** TASK PROMPT **
In the entries that follow, the line with "We ran ML-r²SCAN+rVV10 on NaLi2AcBi2" opens the range and the line with "When MgPdPt2O6 [#65]" closes it; repeat that range exactly, both lines included.

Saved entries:
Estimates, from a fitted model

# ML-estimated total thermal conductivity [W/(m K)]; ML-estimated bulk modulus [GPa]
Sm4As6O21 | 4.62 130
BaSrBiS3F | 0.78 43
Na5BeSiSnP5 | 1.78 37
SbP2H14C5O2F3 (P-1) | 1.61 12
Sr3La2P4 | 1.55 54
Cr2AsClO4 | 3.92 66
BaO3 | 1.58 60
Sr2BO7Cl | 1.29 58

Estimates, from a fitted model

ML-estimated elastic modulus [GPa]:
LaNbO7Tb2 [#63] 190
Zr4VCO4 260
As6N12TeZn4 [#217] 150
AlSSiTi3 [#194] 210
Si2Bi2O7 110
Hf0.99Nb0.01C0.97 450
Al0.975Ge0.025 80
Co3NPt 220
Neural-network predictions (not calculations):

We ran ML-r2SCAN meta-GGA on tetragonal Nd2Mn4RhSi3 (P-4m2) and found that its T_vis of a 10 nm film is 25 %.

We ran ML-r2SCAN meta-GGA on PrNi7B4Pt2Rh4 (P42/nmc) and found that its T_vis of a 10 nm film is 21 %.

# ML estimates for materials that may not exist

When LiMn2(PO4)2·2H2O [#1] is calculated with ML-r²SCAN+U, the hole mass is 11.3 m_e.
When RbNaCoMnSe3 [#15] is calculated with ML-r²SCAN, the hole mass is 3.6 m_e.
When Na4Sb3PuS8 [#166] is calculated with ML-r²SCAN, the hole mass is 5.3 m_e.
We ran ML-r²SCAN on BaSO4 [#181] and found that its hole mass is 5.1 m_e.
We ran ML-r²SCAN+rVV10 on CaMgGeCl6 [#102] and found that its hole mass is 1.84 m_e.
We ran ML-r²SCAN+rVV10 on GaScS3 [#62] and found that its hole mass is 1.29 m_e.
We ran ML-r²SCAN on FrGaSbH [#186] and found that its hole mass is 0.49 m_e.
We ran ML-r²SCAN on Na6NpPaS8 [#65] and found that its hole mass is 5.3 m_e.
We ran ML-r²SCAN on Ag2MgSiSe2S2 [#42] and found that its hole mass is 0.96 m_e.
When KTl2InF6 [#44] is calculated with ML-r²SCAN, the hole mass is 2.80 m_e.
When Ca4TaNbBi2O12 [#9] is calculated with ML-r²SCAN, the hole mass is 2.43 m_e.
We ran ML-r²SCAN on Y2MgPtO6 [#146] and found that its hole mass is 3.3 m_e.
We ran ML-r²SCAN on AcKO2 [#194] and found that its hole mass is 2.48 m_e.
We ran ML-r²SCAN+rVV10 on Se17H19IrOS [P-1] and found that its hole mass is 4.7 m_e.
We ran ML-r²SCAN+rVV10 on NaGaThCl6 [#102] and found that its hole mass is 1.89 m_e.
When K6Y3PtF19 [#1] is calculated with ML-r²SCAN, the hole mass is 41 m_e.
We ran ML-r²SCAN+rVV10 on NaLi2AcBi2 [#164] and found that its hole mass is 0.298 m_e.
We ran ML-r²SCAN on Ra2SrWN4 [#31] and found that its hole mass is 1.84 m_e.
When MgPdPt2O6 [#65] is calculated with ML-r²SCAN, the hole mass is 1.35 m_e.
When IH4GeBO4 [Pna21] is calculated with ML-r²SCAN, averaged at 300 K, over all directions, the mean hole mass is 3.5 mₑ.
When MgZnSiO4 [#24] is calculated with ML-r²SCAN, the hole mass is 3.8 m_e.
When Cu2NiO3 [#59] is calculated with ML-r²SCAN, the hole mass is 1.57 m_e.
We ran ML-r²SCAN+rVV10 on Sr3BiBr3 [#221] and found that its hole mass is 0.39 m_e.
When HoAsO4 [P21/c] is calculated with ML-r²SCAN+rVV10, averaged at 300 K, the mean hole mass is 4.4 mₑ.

** TASK ANSWER **
We ran ML-r²SCAN+rVV10 on NaLi2AcBi2 [#164] and found that its hole mass is 0.298 m_e.
We ran ML-r²SCAN on Ra2SrWN4 [#31] and found that its hole mass is 1.84 m_e.
When MgPdPt2O6 [#65] is calculated with ML-r²SCAN, the hole mass is 1.35 m_e.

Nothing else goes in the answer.